Activity >> Among the entries below, find every line that contains the string "moments", then copy it.

Exercise data >>
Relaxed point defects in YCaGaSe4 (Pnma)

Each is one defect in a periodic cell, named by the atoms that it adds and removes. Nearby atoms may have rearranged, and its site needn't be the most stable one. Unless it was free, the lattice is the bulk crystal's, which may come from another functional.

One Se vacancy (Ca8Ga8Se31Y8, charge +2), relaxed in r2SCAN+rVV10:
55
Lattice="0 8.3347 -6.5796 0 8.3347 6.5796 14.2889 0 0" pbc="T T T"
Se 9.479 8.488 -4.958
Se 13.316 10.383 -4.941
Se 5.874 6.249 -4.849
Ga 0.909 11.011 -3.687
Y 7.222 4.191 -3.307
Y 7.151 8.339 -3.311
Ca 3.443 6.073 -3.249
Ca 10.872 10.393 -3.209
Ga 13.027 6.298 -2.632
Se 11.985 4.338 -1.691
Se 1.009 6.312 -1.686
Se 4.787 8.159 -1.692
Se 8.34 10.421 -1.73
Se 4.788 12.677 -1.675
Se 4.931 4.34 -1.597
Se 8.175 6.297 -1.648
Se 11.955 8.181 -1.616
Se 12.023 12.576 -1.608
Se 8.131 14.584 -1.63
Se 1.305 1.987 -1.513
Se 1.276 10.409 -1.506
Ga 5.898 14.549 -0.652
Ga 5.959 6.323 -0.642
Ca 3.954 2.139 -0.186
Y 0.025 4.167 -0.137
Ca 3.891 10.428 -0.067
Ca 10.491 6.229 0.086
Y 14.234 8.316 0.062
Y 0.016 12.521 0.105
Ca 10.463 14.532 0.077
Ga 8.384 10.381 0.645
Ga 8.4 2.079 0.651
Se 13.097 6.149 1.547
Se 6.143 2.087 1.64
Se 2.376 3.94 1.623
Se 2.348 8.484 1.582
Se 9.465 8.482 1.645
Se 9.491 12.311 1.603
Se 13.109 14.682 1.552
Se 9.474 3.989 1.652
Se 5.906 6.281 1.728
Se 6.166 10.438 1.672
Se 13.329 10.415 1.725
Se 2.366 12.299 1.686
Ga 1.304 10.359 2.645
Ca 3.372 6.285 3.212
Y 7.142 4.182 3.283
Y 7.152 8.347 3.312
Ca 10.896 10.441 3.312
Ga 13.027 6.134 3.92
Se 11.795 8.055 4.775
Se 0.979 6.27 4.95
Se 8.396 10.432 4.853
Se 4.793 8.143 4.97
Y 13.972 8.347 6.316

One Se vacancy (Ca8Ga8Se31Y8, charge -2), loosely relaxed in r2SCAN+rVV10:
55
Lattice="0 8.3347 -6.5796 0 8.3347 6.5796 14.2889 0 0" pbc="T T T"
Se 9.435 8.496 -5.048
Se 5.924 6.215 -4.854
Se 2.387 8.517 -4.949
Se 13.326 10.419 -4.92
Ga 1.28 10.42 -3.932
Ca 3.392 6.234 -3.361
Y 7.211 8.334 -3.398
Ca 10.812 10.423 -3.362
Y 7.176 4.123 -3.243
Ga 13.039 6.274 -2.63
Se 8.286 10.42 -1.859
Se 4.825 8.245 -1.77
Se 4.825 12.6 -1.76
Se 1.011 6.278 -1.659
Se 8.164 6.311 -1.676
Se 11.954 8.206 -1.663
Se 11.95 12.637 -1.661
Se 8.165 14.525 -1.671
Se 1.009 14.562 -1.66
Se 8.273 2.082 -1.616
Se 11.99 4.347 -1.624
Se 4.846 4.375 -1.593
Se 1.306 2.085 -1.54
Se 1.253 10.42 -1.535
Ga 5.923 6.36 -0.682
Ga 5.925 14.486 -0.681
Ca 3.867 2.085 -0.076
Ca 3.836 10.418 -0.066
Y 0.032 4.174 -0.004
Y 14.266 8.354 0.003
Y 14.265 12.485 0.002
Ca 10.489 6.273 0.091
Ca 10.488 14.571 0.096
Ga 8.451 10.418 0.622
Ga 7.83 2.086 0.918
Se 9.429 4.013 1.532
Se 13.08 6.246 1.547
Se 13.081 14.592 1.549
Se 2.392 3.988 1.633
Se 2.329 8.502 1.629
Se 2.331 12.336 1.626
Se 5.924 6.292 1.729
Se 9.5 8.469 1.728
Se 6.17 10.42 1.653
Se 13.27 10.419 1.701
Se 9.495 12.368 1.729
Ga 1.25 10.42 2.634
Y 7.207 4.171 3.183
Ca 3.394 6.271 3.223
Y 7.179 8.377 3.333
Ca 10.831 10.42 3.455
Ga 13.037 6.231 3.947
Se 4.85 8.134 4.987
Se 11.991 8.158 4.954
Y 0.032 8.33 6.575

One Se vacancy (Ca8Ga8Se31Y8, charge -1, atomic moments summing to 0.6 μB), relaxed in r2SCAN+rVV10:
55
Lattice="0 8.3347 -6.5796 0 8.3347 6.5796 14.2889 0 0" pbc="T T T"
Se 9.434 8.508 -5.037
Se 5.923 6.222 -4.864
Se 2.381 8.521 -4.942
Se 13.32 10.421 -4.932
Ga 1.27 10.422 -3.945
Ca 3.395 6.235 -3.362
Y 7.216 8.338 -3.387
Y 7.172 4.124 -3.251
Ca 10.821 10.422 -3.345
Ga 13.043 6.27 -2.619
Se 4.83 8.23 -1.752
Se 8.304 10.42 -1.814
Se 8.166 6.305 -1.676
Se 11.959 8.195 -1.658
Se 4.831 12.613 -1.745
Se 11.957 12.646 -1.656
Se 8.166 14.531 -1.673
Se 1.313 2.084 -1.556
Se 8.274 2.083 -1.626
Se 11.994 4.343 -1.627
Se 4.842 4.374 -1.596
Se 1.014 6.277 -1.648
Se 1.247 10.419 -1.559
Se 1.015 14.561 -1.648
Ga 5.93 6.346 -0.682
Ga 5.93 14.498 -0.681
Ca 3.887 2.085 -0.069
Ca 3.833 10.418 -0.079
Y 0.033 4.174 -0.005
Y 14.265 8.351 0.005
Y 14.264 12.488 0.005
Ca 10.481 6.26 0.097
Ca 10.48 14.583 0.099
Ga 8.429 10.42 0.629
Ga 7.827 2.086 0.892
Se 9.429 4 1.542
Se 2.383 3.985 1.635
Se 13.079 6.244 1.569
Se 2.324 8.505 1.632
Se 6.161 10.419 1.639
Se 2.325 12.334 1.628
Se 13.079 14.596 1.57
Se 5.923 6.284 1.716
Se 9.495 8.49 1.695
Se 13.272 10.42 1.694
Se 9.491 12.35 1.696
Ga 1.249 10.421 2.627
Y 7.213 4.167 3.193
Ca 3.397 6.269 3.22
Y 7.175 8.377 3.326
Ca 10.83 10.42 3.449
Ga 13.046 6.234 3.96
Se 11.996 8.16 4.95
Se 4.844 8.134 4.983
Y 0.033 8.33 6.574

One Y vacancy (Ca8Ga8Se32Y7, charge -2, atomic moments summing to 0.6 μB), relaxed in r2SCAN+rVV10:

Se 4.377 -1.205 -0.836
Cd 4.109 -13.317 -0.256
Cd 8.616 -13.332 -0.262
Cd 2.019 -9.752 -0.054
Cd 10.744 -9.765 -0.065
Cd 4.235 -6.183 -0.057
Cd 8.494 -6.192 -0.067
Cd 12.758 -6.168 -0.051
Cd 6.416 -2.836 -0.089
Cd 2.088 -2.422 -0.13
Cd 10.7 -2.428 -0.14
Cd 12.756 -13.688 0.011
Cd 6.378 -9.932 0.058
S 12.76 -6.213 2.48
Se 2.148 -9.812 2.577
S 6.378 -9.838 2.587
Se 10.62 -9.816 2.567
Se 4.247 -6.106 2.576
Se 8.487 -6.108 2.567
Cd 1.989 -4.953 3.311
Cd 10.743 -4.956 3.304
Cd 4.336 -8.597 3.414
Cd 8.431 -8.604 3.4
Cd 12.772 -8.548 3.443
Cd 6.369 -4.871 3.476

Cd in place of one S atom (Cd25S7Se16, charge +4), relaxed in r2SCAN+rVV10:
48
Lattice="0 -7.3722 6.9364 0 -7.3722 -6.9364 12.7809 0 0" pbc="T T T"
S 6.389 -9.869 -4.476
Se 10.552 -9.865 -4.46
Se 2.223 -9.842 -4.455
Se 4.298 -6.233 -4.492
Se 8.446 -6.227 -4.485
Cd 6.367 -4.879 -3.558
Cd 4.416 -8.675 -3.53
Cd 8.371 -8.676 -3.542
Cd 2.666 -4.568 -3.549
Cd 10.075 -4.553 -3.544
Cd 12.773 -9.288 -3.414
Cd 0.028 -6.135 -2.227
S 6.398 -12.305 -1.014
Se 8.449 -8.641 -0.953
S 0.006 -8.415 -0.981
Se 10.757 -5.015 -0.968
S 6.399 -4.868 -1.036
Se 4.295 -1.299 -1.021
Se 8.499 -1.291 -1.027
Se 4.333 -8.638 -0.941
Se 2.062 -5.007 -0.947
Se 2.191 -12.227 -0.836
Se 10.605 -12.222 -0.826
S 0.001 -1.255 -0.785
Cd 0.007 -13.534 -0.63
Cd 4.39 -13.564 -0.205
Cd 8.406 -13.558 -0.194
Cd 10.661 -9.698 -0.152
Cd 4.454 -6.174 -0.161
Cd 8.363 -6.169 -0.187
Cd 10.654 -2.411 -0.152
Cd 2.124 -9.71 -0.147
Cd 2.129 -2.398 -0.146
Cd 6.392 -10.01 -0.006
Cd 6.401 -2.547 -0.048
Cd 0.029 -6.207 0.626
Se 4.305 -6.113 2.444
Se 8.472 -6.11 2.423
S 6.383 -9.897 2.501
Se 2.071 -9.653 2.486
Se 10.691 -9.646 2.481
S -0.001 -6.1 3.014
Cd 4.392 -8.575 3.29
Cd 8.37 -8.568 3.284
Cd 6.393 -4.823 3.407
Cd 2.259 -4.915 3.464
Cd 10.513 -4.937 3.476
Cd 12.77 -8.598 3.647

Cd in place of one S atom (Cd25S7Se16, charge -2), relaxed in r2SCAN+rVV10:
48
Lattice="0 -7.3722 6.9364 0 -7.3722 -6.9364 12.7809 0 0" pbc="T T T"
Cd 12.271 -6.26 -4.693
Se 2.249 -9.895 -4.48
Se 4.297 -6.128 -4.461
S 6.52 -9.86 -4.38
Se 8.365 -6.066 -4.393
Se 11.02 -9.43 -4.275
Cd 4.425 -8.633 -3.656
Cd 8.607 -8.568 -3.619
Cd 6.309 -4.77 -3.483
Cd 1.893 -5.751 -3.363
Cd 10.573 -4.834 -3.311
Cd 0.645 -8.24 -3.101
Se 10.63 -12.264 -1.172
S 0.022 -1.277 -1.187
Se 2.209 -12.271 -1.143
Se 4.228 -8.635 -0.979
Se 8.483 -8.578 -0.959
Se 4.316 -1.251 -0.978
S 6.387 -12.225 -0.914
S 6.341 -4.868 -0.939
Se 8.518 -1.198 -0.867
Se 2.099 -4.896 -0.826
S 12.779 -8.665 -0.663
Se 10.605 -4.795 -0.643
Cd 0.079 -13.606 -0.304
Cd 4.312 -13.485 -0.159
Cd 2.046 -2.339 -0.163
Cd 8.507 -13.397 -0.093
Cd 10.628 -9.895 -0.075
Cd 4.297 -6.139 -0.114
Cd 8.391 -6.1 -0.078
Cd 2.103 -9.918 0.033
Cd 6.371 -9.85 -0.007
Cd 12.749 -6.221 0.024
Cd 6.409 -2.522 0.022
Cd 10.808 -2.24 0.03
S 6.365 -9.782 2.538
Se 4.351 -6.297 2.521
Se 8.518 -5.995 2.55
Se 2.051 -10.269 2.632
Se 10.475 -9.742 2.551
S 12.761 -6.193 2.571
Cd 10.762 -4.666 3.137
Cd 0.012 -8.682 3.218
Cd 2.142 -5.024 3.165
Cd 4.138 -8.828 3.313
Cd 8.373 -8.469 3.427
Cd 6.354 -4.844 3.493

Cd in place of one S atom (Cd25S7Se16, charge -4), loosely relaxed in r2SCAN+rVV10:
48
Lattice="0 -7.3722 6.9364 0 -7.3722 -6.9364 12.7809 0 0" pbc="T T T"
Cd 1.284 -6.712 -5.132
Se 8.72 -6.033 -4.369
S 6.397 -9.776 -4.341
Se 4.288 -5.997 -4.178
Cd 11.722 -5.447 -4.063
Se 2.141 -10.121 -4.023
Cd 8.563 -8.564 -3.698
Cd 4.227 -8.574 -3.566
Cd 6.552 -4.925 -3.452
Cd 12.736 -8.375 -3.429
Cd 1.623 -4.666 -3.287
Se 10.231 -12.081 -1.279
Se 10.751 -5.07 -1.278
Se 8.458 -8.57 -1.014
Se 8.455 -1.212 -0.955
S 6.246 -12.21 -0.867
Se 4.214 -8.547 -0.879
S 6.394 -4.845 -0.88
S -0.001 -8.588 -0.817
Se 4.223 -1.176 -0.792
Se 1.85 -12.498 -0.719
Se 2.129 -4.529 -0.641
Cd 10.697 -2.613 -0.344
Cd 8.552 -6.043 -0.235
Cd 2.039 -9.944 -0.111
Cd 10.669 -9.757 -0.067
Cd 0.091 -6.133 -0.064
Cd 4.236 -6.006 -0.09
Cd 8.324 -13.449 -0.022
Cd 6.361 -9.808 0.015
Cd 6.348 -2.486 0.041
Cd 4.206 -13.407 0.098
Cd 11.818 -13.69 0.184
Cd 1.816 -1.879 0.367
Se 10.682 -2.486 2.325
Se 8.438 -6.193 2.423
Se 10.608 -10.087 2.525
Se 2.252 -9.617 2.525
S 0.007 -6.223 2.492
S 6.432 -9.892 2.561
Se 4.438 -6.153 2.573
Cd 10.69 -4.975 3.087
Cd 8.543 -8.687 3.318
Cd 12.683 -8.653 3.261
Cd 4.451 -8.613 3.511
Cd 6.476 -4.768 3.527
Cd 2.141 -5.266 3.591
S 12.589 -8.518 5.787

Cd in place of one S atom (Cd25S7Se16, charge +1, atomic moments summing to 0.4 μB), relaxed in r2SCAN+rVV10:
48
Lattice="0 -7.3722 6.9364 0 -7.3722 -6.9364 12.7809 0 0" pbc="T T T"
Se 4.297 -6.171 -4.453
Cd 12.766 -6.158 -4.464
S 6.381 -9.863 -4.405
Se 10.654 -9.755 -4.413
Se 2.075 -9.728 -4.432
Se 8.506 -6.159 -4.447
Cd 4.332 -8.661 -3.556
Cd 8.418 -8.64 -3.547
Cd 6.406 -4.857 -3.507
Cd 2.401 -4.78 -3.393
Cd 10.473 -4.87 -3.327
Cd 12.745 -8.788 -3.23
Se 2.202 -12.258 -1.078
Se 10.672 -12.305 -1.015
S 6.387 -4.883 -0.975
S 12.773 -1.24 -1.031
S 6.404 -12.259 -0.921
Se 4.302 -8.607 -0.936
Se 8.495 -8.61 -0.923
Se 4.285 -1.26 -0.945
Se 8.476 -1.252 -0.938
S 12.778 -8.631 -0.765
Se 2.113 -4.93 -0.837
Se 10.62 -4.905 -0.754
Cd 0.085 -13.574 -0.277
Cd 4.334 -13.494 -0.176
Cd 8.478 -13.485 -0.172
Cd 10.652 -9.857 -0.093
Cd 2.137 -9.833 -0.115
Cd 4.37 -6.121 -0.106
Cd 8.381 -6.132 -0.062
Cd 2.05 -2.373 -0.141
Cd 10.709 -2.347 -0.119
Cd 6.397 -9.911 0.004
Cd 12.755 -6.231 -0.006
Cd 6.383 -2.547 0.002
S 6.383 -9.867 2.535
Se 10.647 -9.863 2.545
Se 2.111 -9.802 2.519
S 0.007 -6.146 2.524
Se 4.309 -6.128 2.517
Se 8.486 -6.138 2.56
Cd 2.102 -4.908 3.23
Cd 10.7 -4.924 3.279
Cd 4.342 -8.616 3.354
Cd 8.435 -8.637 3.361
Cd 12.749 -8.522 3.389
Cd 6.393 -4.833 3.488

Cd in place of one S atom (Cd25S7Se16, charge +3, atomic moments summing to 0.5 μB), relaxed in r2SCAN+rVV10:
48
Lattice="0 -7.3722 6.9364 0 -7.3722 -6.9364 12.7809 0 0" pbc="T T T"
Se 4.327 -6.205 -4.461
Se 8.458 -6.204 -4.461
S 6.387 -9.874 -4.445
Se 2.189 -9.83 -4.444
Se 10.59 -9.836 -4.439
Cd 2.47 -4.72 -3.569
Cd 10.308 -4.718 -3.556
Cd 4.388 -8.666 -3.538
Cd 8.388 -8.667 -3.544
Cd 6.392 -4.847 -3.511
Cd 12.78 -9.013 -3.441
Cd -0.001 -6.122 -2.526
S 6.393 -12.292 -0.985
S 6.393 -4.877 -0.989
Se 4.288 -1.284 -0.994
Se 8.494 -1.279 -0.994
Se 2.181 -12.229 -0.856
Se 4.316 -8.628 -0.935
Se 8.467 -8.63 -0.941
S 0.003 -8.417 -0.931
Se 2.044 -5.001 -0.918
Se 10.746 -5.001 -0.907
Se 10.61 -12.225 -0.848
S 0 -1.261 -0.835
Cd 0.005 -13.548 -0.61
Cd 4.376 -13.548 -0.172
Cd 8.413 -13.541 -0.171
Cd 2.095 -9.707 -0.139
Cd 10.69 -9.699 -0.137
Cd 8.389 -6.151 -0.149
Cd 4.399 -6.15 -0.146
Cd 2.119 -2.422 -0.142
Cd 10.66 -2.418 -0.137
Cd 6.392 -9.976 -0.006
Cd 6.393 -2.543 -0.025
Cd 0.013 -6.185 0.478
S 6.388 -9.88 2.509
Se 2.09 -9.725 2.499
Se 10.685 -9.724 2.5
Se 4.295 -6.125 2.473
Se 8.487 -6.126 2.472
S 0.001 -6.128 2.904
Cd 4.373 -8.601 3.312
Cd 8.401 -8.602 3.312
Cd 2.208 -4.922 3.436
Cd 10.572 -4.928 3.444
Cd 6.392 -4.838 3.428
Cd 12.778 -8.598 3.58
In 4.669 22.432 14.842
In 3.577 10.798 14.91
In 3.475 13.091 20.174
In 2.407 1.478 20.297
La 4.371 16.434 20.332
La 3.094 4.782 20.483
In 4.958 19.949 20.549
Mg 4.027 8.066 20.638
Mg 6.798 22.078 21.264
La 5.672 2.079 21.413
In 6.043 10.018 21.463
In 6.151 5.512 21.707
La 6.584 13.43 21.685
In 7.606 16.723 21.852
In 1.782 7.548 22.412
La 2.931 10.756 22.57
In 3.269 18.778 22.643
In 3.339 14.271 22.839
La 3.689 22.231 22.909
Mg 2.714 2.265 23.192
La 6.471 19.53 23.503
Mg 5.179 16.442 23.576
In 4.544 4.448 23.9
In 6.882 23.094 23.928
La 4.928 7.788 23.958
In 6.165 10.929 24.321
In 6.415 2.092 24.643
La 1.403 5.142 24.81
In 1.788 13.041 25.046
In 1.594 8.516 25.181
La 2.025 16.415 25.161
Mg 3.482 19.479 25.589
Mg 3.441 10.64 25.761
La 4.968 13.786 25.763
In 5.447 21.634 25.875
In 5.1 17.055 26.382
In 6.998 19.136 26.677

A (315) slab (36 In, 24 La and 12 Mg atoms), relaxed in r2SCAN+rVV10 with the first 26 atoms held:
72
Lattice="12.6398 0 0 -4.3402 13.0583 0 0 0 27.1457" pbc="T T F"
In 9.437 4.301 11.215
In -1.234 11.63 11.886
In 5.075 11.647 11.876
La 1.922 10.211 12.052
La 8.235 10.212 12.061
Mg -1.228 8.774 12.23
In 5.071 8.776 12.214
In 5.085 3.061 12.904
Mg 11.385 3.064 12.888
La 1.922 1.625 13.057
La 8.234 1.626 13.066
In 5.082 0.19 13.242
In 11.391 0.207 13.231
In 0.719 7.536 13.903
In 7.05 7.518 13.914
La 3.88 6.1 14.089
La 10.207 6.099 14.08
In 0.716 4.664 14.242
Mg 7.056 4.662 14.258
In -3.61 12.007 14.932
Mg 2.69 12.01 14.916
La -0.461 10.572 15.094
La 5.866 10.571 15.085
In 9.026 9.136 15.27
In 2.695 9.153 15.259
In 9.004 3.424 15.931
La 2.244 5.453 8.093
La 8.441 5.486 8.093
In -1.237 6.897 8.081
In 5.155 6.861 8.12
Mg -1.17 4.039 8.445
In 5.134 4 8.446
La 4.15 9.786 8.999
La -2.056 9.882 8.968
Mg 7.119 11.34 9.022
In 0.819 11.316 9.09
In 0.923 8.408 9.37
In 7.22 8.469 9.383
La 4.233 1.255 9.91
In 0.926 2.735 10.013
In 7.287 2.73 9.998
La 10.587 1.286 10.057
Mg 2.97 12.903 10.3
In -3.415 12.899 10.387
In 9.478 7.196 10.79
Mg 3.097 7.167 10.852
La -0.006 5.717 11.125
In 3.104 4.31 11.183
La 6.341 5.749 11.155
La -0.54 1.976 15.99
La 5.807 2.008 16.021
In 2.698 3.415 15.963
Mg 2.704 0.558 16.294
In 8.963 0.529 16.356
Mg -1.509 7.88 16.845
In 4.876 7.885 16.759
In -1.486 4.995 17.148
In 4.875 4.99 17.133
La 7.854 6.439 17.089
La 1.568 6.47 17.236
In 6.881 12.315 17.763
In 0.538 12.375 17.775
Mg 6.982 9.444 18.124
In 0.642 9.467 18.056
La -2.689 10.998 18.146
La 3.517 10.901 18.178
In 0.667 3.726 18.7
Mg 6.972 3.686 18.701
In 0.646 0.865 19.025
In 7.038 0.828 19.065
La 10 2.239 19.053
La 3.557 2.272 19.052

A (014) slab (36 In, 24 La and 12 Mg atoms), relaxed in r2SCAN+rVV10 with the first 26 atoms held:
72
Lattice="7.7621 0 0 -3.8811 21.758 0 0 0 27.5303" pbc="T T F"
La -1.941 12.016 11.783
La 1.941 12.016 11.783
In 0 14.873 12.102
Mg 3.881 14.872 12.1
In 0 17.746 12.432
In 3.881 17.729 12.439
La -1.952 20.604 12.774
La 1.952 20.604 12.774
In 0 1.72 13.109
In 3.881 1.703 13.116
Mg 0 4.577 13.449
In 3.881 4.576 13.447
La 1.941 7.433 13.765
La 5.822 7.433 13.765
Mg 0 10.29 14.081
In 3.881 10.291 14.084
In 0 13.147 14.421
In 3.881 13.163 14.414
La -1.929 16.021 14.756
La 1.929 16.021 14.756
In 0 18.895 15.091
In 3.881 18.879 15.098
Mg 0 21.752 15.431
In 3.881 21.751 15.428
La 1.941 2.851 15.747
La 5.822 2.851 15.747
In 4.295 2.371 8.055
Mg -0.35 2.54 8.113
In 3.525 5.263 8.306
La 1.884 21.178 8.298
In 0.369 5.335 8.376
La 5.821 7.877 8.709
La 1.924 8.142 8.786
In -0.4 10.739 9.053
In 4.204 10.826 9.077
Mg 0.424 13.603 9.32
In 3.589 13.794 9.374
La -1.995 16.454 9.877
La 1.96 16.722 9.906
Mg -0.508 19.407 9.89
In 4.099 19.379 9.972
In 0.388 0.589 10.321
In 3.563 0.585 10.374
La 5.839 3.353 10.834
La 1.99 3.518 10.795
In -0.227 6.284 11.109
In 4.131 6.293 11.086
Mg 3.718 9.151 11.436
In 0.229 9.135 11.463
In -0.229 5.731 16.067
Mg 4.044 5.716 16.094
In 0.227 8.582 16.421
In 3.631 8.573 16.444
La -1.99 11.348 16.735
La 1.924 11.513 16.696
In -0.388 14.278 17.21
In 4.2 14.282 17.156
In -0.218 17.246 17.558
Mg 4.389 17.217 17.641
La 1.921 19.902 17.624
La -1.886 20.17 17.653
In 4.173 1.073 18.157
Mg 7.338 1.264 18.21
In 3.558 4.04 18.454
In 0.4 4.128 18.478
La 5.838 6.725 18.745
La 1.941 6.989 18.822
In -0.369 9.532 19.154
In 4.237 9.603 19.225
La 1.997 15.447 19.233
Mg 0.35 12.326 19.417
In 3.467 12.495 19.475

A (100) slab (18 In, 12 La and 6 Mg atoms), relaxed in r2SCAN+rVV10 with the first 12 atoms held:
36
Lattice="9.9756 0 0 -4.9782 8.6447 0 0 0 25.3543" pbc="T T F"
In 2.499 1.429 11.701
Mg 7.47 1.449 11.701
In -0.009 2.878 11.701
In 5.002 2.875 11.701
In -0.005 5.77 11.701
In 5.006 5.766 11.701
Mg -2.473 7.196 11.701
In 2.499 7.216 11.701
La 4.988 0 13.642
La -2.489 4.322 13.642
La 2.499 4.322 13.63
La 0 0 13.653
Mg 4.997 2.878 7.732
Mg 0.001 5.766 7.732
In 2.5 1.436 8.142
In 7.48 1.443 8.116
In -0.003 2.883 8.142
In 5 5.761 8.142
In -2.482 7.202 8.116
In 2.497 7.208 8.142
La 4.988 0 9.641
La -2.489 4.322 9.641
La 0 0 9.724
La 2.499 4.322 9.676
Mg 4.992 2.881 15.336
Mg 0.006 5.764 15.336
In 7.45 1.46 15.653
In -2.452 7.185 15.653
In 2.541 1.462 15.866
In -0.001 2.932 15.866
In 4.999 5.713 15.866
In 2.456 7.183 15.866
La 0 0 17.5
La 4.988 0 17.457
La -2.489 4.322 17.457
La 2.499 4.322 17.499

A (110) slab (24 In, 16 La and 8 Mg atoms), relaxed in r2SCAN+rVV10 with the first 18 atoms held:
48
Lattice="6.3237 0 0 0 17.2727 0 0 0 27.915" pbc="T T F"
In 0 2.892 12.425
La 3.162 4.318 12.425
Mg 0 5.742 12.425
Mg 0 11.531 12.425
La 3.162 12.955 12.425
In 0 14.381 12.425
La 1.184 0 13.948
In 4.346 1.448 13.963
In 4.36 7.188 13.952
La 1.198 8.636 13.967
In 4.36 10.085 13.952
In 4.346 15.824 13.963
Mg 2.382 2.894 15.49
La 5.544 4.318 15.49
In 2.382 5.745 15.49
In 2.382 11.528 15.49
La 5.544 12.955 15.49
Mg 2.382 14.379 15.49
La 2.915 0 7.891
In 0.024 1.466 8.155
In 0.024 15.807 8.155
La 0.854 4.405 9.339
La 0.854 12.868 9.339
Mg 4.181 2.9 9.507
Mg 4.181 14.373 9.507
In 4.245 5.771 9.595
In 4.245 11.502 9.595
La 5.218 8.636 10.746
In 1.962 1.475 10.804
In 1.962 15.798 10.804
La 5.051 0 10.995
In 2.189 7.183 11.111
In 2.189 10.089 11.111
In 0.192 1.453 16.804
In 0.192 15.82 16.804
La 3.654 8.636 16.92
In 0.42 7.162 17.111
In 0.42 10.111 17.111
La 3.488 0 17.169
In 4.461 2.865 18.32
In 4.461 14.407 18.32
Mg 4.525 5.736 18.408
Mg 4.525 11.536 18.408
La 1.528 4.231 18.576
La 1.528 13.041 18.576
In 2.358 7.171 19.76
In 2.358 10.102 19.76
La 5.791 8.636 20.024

Output of the exercise >>
One Se vacancy (Ca8Ga8Se31Y8, charge -1, atomic moments summing to 0.6 μB), relaxed in r2SCAN+rVV10:
One Y vacancy (Ca8Ga8Se32Y7, charge -2, atomic moments summing to 0.6 μB), relaxed in r2SCAN+rVV10:
Cd in place of one S atom (Cd25S7Se16, charge +1, atomic moments summing to 0.4 μB), relaxed in r2SCAN+rVV10:
Cd in place of one S atom (Cd25S7Se16, charge +3, atomic moments summing to 0.5 μB), relaxed in r2SCAN+rVV10:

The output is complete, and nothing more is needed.